Within the material below, transcribe exactly the lines from the one holding "When W3Ta2NbPt6 (space" through the one holding "SnGeO4 (0 0", keeping both ends and skipping the rest.

* _INFORMATION SHOWN_

⁂

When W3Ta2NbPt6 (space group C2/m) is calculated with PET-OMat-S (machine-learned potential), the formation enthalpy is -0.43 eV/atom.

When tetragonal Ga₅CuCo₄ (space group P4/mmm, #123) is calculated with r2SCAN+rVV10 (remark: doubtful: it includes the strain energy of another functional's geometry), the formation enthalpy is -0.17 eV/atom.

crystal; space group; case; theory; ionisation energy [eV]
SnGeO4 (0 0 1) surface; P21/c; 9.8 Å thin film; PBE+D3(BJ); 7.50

⁂

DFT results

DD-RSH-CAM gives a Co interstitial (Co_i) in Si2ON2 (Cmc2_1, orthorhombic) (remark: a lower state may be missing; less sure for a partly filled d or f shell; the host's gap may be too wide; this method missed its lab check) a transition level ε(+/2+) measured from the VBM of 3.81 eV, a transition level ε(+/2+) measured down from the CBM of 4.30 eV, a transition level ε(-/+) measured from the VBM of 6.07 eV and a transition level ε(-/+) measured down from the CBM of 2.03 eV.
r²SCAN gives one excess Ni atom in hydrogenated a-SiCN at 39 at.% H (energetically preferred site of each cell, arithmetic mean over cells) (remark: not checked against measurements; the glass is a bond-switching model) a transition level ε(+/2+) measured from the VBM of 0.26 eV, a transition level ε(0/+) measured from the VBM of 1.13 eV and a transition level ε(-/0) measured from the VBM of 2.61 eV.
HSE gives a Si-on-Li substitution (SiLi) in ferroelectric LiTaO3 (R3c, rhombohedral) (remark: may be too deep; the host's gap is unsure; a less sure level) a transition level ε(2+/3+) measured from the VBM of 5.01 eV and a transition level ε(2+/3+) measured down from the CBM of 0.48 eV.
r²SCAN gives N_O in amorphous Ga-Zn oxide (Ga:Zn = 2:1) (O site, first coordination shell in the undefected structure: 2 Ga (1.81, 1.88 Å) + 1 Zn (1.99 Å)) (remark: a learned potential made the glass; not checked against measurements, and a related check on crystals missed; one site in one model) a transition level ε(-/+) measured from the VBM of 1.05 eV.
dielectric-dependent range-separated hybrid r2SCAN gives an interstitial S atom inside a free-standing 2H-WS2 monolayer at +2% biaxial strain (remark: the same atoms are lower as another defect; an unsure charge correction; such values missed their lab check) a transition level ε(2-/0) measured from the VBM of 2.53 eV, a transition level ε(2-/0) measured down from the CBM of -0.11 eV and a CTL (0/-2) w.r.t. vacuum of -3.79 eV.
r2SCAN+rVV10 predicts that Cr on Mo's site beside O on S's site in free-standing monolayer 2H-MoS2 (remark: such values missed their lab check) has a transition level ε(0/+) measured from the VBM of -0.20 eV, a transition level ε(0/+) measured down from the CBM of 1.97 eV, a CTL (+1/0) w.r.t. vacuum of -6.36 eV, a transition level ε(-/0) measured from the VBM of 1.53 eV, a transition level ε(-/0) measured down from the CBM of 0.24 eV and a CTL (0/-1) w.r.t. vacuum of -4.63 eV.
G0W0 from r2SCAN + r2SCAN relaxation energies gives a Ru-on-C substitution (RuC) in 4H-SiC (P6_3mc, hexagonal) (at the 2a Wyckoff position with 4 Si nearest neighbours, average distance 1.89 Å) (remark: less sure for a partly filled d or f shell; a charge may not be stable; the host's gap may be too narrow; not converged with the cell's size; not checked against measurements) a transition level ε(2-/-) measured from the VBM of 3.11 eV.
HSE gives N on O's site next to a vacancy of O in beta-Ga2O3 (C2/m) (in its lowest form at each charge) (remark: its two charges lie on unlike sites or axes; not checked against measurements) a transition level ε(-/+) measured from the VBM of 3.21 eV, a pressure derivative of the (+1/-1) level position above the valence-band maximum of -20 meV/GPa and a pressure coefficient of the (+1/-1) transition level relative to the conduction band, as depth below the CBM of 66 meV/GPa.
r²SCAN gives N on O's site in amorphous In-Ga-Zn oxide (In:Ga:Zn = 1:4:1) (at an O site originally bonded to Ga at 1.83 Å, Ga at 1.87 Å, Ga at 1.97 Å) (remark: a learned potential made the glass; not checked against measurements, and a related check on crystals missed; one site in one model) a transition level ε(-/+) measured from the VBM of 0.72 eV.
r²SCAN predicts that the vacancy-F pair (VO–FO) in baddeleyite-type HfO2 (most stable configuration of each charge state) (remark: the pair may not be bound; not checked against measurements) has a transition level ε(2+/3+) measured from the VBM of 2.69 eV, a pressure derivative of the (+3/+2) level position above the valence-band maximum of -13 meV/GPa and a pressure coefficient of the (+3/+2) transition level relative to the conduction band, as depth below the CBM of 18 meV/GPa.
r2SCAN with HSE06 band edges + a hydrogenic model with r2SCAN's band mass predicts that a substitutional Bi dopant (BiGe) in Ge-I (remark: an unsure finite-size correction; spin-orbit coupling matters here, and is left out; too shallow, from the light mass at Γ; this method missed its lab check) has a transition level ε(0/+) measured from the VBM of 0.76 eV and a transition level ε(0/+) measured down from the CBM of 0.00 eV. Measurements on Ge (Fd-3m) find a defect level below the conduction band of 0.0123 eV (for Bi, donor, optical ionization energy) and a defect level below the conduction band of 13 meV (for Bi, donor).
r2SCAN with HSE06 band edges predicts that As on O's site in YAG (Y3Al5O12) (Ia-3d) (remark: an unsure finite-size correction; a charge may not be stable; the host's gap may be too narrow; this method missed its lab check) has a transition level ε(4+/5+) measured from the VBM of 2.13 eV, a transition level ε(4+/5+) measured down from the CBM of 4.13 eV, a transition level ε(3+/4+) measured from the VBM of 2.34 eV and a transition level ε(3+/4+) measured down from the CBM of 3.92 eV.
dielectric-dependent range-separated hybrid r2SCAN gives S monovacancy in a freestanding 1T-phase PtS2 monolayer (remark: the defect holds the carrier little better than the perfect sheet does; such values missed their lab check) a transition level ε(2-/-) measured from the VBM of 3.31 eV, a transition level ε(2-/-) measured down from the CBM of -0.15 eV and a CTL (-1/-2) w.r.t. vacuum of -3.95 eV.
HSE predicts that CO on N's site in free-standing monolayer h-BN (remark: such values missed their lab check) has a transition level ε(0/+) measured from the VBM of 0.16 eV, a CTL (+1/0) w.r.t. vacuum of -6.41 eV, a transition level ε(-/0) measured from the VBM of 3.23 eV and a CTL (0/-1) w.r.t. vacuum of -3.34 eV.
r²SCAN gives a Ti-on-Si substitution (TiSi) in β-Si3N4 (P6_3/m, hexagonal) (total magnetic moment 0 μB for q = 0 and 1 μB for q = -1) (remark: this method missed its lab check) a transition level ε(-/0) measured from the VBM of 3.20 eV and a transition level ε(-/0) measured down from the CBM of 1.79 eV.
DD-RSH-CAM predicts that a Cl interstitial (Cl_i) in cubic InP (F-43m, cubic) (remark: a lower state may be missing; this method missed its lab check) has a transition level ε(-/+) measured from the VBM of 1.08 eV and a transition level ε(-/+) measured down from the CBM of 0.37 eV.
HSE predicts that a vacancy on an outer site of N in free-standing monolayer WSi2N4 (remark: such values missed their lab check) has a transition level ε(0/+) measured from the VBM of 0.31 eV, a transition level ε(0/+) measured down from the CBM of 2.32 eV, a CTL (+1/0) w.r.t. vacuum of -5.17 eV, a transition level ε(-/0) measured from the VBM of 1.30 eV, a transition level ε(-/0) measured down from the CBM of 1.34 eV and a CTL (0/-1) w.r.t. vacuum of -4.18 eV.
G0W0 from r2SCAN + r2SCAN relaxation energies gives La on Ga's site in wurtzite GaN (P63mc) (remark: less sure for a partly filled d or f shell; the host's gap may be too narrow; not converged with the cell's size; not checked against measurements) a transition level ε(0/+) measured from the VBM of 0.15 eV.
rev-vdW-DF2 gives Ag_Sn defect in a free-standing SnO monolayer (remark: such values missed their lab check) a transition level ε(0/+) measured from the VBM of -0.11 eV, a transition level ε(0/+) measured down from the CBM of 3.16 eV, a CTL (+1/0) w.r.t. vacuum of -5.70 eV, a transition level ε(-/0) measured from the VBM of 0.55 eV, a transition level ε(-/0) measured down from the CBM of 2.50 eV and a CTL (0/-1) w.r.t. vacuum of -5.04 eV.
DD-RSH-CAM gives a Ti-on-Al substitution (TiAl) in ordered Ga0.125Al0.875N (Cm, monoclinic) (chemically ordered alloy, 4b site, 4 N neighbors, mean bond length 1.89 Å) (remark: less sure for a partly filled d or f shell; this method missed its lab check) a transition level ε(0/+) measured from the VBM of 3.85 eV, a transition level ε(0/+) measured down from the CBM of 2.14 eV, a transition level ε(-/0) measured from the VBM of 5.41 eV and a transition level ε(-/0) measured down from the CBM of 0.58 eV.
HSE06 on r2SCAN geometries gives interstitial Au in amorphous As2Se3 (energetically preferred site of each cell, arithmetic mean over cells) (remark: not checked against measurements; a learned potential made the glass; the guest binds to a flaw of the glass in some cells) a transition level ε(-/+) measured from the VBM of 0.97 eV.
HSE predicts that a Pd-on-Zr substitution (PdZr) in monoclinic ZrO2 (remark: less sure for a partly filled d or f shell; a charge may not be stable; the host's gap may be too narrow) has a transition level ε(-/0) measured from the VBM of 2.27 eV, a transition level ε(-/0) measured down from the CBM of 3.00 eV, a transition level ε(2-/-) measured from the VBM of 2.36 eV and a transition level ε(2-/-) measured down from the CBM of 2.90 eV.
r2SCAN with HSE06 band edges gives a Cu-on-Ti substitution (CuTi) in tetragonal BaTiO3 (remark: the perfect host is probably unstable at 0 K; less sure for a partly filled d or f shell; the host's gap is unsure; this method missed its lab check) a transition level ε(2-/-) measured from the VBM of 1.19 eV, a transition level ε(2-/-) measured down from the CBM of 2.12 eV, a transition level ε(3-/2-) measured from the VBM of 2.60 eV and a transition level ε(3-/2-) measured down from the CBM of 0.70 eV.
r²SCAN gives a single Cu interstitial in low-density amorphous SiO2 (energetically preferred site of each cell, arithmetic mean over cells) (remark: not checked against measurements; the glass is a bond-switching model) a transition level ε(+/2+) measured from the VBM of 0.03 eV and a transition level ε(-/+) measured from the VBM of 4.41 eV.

⁂

* _TASK OUTPUT_
When W3Ta2NbPt6 (space group C2/m) is calculated with PET-OMat-S (machine-learned potential), the formation enthalpy is -0.43 eV/atom.

When tetragonal Ga₅CuCo₄ (space group P4/mmm, #123) is calculated with r2SCAN+rVV10 (remark: doubtful: it includes the strain energy of another functional's geometry), the formation enthalpy is -0.17 eV/atom.

crystal; space group; case; theory; ionisation energy [eV]
SnGeO4 (0 0 1) surface; P21/c; 9.8 Å thin film; PBE+D3(BJ); 7.50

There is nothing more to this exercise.